■ Work instruction
Reproduce each record exactly, leaving out no line.

■ Data section
--*--

# Values estimated by a neural network (not calculations)

CaW(PO4)2 [Ama2], at 300 K | ML-r2SCAN+U | median vg of heat-carrying phonons 2.69 km/s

# ML estimates for materials that may not exist (not simulated directly)

[ML-r2SCAN+rVV10 with HSE06 band edges] Ni (111) on top of Li2CO3 (001) (zabuyelite structure): electron barrier height = 4.10 eV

Estimates, from a fitted model

compound | ML-estimated ionization energy [eV]
RbSnCl3 (Pm-3m, #221) 6.2
Cd2V2O6F 8.0
K3Sb2I9 (P-3m1, #164) 5.9
AlTe (P63/mmc, #194) 5.3
EuS2 5.0
SnH6Br3ON 6.3
Ba6SrY4Cu2O15 3.8
Zn3Te2S 6.2
CuCS0.95Br0.05N 5.6
BiIBr2 7.0
TePd2Cl6 6.6
Nd2V15Cu5Se28 5.4
SrPbSeF 4.8
RbPt2Se3 4.6
KCl0.92F0.08 8.1
CsNa2As 2.1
A fitted model's guesses for materials that may not exist.

ML-HSE06 hybrid DFT gives the (100) facet of Ni₃VS₄ (P-43m, no. 215) (from the bulk band edges) a valence band maximum below the vacuum level of 5.63 eV.
ML-r2SCAN meta-GGA predicts that the (110) facet of Sr₂VO₄Cl (Pbcm, no. 57) (from the bulk band edges) has a valence band maximum below the vacuum level of 7.22 eV.
ML-HSE06 hybrid DFT gives the (11-23) facet of K₃PaU₂O₉ (P-3m1, no. 164) (from the bulk band edges) a valence band maximum below the vacuum level of 4.72 eV.
ML-HSE06 hybrid DFT gives the (011) facet of LiMg₂AlO₄ (Pmc2₁, no. 26) (from the bulk band edges) a valence band maximum below the vacuum level of 6.89 eV.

At the ML-r2SCAN+rVV10 level, Rb4In2SbCl13 (space group P63/mmc) shows a predicted band gap of 2.8 eV. At the ML-HSE06 with spin–orbit coupling level, In0.5625Al0.4375As/In0.6875Al0.3125As0.0625P0.9375 on GaSb(110) (remark: this method failed a lab check) shows a CBO (In0.6875Al0.3125As0.0625P0.9375 relative to In0.5625Al0.4375As) of 0.1 eV. According to ML-HSE06 with spin–orbit coupling, an In0.4375Al0.0625Ga0.5P/Ga0.5625Al0.4375As heterostructure on a (001) GaAs substrate (remark: this method failed a lab check) has a CBO (Al0.4375Ga0.5625As relative to In0.4375Al0.0625Ga0.5P) of 0.1 eV. According to ML-r2SCAN+U+rVV10, Rb4RuO5 (space group C2) has a modulus of elasticity in shear of 13 GPa.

--*--

■ Response to this task
# Values estimated by a neural network (not calculations)

CaW(PO4)2 [Ama2], at 300 K | ML-r2SCAN+U | median vg of heat-carrying phonons 2.69 km/s

# ML estimates for materials that may not exist (not simulated directly)

[ML-r2SCAN+rVV10 with HSE06 band edges] Ni (111) on top of Li2CO3 (001) (zabuyelite structure): electron barrier height = 4.10 eV

Estimates, from a fitted model

compound | ML-estimated ionization energy [eV]
RbSnCl3 (Pm-3m, #221) 6.2
Cd2V2O6F 8.0
K3Sb2I9 (P-3m1, #164) 5.9
AlTe (P63/mmc, #194) 5.3
EuS2 5.0
SnH6Br3ON 6.3
Ba6SrY4Cu2O15 3.8
Zn3Te2S 6.2
CuCS0.95Br0.05N 5.6
BiIBr2 7.0
TePd2Cl6 6.6
Nd2V15Cu5Se28 5.4
SrPbSeF 4.8
RbPt2Se3 4.6
KCl0.92F0.08 8.1
CsNa2As 2.1
A fitted model's guesses for materials that may not exist.

ML-HSE06 hybrid DFT gives the (100) facet of Ni₃VS₄ (P-43m, no. 215) (from the bulk band edges) a valence band maximum below the vacuum level of 5.63 eV.
ML-r2SCAN meta-GGA predicts that the (110) facet of Sr₂VO₄Cl (Pbcm, no. 57) (from the bulk band edges) has a valence band maximum below the vacuum level of 7.22 eV.
ML-HSE06 hybrid DFT gives the (11-23) facet of K₃PaU₂O₉ (P-3m1, no. 164) (from the bulk band edges) a valence band maximum below the vacuum level of 4.72 eV.
ML-HSE06 hybrid DFT gives the (011) facet of LiMg₂AlO₄ (Pmc2₁, no. 26) (from the bulk band edges) a valence band maximum below the vacuum level of 6.89 eV.

At the ML-r2SCAN+rVV10 level, Rb4In2SbCl13 (space group P63/mmc) shows a predicted band gap of 2.8 eV. At the ML-HSE06 with spin–orbit coupling level, In0.5625Al0.4375As/In0.6875Al0.3125As0.0625P0.9375 on GaSb(110) (remark: this method failed a lab check) shows a CBO (In0.6875Al0.3125As0.0625P0.9375 relative to In0.5625Al0.4375As) of 0.1 eV. According to ML-HSE06 with spin–orbit coupling, an In0.4375Al0.0625Ga0.5P/Ga0.5625Al0.4375As heterostructure on a (001) GaAs substrate (remark: this method failed a lab check) has a CBO (Al0.4375Ga0.5625As relative to In0.4375Al0.0625Ga0.5P) of 0.1 eV. According to ML-r2SCAN+U+rVV10, Rb4RuO5 (space group C2) has a modulus of elasticity in shear of 13 GPa.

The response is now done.